What is wanted is an exact copy of the lines from the top of the listing through the line containing "compound, space group, functional, result".

=== Data extract ===
§
Simulation summary

compound, space group, functional, result
copper indium titanium selenide (CuInTiSe3), "P21/m, no. 11", DFT-r2SCAN, plasma frequency ω_p 0.28 eV; rms band velocity at the Fermi level 1.51 ×10⁵ m/s; lowest plasma frequency ω_p 0.22 eV; largest principal plasma frequency 0.32 eV; figure of merit ρλ along the optimal transport axis 824 ×10⁻¹⁶ Ω m²
Ba8RhAu2Ga, Cmmm, DFT-r2SCAN, plasma frequency ω_p 1.78 eV; rms band velocity at the Fermi level 2.70 ×10⁵ m/s; bulk resistivity × electron mean free path 44.1 ×10⁻¹⁶ Ω m²; lowest plasma frequency ω_p 1.57 eV; largest principal plasma frequency 1.97 eV; figure of merit ρλ along the optimal transport axis 38.5 ×10⁻¹⁶ Ω m²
§
=== Result below ===
Simulation summary

compound, space group, functional, result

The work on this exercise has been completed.